▶ **Action item**
Write out, word for word, every line in the data below from the one containing "We ran ML-r²SCAN on a (0001)-oriented" to the one containing "We ran ML-r2SCAN+rVV10 on a (101)-oriented", both of them included.

▶ **Stored data**
+++

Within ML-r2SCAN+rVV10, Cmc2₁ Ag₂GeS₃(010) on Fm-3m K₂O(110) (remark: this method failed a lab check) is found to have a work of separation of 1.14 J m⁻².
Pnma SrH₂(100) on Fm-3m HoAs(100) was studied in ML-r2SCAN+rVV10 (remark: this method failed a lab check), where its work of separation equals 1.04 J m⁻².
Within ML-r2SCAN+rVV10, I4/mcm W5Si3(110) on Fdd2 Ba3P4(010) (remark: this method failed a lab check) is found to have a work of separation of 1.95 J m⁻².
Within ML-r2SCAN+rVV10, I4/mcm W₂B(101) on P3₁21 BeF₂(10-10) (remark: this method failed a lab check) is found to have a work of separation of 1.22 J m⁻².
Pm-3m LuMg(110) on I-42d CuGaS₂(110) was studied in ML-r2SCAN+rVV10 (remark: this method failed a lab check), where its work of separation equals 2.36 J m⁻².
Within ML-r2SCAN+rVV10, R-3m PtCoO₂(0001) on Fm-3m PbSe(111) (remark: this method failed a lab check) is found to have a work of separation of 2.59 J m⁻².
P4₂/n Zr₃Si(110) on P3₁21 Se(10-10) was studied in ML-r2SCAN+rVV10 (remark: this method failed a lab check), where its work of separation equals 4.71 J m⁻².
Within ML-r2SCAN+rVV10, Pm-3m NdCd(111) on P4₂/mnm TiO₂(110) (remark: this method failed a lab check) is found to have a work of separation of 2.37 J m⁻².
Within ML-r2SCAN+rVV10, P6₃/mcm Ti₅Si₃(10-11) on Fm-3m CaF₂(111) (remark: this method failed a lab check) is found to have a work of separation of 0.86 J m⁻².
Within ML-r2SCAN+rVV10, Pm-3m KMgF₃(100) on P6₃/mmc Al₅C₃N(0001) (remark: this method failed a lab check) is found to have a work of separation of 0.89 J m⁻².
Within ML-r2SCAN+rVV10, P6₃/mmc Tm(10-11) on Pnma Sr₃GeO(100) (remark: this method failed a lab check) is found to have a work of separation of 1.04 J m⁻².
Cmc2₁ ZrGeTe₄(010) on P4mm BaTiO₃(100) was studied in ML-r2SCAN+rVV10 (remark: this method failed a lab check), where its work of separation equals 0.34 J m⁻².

+++

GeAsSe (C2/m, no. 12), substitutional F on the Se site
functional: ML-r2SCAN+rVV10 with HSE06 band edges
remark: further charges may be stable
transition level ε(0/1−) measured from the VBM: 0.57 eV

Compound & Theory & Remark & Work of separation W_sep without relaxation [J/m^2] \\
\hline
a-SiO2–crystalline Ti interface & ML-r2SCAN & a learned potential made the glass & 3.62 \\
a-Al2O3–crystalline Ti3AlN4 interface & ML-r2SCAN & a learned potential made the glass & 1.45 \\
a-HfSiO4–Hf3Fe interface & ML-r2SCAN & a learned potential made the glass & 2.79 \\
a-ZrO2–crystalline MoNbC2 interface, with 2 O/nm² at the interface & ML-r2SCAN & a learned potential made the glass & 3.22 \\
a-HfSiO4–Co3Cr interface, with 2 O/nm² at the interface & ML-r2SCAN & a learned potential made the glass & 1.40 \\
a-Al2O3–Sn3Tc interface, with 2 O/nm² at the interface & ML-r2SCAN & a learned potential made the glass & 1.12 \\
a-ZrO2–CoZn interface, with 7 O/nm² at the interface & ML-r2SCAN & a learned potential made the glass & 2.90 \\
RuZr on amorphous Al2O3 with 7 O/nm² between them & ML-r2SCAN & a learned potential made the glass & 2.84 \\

+++

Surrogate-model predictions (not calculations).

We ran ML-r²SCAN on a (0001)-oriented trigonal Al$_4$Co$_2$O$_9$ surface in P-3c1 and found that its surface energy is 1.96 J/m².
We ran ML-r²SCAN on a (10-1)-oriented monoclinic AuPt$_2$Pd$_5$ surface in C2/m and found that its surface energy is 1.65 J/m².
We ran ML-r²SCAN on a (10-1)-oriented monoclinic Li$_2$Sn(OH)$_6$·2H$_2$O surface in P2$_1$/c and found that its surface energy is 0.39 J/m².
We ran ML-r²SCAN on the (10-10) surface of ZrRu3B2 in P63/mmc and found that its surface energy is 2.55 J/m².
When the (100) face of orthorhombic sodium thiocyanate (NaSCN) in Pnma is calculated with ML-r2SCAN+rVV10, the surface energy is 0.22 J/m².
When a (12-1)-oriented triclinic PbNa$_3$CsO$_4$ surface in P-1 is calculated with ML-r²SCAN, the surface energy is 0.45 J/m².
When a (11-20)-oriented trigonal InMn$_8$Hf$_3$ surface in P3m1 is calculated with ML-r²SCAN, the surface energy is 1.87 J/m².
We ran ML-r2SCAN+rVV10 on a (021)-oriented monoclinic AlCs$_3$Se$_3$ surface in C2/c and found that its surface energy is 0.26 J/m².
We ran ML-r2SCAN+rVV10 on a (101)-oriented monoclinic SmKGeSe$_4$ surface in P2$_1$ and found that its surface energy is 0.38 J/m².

+++

▶ **Output for this exercise**
We ran ML-r²SCAN on a (0001)-oriented trigonal Al$_4$Co$_2$O$_9$ surface in P-3c1 and found that its surface energy is 1.96 J/m².
We ran ML-r²SCAN on a (10-1)-oriented monoclinic AuPt$_2$Pd$_5$ surface in C2/m and found that its surface energy is 1.65 J/m².
We ran ML-r²SCAN on a (10-1)-oriented monoclinic Li$_2$Sn(OH)$_6$·2H$_2$O surface in P2$_1$/c and found that its surface energy is 0.39 J/m².
We ran ML-r²SCAN on the (10-10) surface of ZrRu3B2 in P63/mmc and found that its surface energy is 2.55 J/m².
When the (100) face of orthorhombic sodium thiocyanate (NaSCN) in Pnma is calculated with ML-r2SCAN+rVV10, the surface energy is 0.22 J/m².
When a (12-1)-oriented triclinic PbNa$_3$CsO$_4$ surface in P-1 is calculated with ML-r²SCAN, the surface energy is 0.45 J/m².
When a (11-20)-oriented trigonal InMn$_8$Hf$_3$ surface in P3m1 is calculated with ML-r²SCAN, the surface energy is 1.87 J/m².
We ran ML-r2SCAN+rVV10 on a (021)-oriented monoclinic AlCs$_3$Se$_3$ surface in C2/c and found that its surface energy is 0.26 J/m².
We ran ML-r2SCAN+rVV10 on a (101)-oriented monoclinic SmKGeSe$_4$ surface in P2$_1$ and found that its surface energy is 0.38 J/m².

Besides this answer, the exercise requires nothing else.